### Aim of the exercise
Within the listing below, the lines to output run from the one containing "E_VBM 1.23 eV" through the one containing "(for Ag, acceptor)]"; copy them exactly and nothing else.
======
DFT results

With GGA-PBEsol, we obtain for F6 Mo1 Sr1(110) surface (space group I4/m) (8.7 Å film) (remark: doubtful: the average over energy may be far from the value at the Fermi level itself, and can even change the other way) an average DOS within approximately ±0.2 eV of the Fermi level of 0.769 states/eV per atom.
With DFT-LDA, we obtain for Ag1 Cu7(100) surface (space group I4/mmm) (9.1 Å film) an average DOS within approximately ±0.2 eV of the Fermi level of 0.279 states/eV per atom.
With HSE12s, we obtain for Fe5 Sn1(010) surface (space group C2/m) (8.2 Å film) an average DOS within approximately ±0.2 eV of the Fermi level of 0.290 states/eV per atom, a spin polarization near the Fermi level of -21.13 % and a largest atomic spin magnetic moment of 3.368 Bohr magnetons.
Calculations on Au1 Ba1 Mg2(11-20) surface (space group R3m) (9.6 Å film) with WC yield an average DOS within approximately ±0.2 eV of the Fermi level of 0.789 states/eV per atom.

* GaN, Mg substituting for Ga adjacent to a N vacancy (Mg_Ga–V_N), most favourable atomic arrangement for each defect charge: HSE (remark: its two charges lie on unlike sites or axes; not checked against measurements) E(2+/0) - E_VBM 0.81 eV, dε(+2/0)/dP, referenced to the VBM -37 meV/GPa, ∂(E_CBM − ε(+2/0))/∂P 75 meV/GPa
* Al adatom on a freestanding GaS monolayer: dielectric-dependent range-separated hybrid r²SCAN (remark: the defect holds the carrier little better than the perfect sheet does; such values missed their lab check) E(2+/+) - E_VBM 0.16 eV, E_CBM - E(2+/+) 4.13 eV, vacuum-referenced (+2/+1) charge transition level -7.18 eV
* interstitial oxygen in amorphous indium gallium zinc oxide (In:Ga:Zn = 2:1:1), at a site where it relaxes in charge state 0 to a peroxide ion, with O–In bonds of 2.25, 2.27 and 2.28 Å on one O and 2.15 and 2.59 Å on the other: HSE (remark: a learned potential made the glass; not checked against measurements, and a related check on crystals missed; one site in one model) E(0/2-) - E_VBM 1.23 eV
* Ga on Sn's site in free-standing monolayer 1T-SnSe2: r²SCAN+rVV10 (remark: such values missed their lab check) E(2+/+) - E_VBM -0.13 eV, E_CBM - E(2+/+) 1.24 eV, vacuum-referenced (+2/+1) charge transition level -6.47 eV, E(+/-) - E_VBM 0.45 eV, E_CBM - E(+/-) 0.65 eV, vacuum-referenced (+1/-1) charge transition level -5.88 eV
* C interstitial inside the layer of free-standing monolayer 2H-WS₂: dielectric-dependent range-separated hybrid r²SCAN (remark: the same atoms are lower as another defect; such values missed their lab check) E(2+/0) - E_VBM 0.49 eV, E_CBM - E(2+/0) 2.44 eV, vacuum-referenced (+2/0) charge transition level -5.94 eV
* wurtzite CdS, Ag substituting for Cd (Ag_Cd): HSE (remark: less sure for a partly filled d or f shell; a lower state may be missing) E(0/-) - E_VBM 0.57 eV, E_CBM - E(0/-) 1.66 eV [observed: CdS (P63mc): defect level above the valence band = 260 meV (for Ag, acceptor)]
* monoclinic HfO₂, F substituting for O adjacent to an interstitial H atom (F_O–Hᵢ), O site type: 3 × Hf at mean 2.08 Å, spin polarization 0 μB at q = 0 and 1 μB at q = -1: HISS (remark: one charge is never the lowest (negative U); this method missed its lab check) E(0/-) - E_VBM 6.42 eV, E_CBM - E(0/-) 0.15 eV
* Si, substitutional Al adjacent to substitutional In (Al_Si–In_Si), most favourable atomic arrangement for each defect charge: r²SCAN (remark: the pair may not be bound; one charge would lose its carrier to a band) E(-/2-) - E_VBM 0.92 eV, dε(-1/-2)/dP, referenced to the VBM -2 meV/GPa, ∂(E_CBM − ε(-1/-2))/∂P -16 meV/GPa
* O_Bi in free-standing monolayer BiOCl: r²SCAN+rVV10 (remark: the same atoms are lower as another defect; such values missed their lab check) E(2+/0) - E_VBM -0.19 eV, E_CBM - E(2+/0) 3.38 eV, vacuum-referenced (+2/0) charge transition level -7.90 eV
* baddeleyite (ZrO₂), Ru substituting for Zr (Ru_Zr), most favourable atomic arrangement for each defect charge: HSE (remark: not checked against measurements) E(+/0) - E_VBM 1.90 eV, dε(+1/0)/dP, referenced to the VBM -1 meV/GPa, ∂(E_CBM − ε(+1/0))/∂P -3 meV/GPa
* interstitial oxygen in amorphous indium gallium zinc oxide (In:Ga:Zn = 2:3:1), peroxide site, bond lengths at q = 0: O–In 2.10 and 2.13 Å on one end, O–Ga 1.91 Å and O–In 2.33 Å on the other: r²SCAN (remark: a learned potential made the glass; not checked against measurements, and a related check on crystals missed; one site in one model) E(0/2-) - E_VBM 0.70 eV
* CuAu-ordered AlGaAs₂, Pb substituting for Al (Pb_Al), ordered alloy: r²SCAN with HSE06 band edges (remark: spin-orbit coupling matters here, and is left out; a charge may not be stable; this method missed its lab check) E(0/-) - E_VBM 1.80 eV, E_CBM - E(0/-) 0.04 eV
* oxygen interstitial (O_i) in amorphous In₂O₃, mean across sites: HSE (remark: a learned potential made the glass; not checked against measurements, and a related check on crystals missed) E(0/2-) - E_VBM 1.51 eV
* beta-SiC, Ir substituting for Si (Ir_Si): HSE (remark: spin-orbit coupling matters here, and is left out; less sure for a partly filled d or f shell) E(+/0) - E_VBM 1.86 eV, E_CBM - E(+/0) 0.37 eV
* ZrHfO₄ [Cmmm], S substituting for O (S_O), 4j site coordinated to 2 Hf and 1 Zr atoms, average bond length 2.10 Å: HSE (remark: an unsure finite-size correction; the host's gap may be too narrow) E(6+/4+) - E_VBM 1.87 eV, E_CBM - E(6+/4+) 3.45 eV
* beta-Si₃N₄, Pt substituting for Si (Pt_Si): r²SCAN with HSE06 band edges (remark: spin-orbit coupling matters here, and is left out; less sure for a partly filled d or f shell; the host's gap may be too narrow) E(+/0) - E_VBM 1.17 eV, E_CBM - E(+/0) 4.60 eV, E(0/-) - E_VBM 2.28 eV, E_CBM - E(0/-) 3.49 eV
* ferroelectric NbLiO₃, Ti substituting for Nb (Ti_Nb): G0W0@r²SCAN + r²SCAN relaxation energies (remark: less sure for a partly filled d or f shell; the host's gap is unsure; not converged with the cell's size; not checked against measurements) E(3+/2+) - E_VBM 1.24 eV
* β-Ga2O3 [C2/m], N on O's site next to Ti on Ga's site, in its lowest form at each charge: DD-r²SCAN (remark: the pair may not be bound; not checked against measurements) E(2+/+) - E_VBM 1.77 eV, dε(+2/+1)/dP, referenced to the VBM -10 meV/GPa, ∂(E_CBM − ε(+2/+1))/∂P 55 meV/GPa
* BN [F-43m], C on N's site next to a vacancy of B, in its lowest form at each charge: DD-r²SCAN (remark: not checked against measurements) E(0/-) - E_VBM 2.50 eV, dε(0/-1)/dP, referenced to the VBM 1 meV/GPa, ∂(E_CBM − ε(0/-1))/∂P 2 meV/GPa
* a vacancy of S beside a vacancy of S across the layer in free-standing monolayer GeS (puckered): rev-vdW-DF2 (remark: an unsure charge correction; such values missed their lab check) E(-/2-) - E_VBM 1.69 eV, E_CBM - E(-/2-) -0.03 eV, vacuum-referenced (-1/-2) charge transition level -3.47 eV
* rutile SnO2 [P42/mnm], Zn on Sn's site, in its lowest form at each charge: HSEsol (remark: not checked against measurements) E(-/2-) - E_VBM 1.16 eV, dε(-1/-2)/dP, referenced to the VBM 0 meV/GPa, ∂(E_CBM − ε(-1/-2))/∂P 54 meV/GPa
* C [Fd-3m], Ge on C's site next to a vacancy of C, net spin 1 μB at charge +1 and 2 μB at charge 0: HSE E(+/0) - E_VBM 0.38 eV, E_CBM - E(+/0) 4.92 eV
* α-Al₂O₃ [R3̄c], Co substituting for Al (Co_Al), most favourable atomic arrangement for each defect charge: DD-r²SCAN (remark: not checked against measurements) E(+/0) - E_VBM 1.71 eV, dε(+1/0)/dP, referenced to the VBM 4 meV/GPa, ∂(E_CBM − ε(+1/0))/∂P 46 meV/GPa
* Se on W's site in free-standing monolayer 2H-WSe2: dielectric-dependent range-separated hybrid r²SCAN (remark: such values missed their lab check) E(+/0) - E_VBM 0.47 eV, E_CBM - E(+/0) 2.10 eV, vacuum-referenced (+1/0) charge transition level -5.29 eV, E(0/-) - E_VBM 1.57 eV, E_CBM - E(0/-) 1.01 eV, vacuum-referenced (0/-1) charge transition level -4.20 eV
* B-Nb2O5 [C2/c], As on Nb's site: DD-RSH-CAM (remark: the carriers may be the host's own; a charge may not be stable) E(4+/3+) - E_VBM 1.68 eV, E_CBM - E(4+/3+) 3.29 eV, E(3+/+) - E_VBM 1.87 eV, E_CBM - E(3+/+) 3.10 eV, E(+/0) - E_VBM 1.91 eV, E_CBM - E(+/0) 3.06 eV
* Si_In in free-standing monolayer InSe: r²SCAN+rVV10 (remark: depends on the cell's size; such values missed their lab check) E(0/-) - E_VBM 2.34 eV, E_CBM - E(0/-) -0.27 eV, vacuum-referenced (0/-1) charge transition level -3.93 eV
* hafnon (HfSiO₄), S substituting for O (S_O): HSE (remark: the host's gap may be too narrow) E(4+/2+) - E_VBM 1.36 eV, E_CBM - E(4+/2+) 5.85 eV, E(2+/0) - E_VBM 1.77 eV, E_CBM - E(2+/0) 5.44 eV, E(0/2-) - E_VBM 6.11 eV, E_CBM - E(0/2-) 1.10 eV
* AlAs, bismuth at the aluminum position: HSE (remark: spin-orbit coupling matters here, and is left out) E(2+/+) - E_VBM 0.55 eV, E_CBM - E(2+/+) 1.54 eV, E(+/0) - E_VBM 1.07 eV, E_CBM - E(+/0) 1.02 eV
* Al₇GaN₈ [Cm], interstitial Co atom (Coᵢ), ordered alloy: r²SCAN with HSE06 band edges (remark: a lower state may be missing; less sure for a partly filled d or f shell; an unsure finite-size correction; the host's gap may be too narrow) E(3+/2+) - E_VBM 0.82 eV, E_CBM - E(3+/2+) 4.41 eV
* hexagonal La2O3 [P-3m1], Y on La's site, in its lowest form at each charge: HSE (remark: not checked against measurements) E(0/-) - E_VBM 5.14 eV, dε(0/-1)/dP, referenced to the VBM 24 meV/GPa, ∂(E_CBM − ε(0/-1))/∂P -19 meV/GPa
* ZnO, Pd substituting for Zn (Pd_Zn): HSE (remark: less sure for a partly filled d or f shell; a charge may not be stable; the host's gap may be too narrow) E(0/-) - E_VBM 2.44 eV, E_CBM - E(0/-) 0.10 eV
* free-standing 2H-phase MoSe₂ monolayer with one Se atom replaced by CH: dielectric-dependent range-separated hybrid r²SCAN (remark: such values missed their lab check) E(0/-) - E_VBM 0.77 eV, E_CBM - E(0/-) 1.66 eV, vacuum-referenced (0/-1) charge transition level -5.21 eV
======
### Answer section
* interstitial oxygen in amorphous indium gallium zinc oxide (In:Ga:Zn = 2:1:1), at a site where it relaxes in charge state 0 to a peroxide ion, with O–In bonds of 2.25, 2.27 and 2.28 Å on one O and 2.15 and 2.59 Å on the other: HSE (remark: a learned potential made the glass; not checked against measurements, and a related check on crystals missed; one site in one model) E(0/2-) - E_VBM 1.23 eV
* Ga on Sn's site in free-standing monolayer 1T-SnSe2: r²SCAN+rVV10 (remark: such values missed their lab check) E(2+/+) - E_VBM -0.13 eV, E_CBM - E(2+/+) 1.24 eV, vacuum-referenced (+2/+1) charge transition level -6.47 eV, E(+/-) - E_VBM 0.45 eV, E_CBM - E(+/-) 0.65 eV, vacuum-referenced (+1/-1) charge transition level -5.88 eV
* C interstitial inside the layer of free-standing monolayer 2H-WS₂: dielectric-dependent range-separated hybrid r²SCAN (remark: the same atoms are lower as another defect; such values missed their lab check) E(2+/0) - E_VBM 0.49 eV, E_CBM - E(2+/0) 2.44 eV, vacuum-referenced (+2/0) charge transition level -5.94 eV
* wurtzite CdS, Ag substituting for Cd (Ag_Cd): HSE (remark: less sure for a partly filled d or f shell; a lower state may be missing) E(0/-) - E_VBM 0.57 eV, E_CBM - E(0/-) 1.66 eV [observed: CdS (P63mc): defect level above the valence band = 260 meV (for Ag, acceptor)]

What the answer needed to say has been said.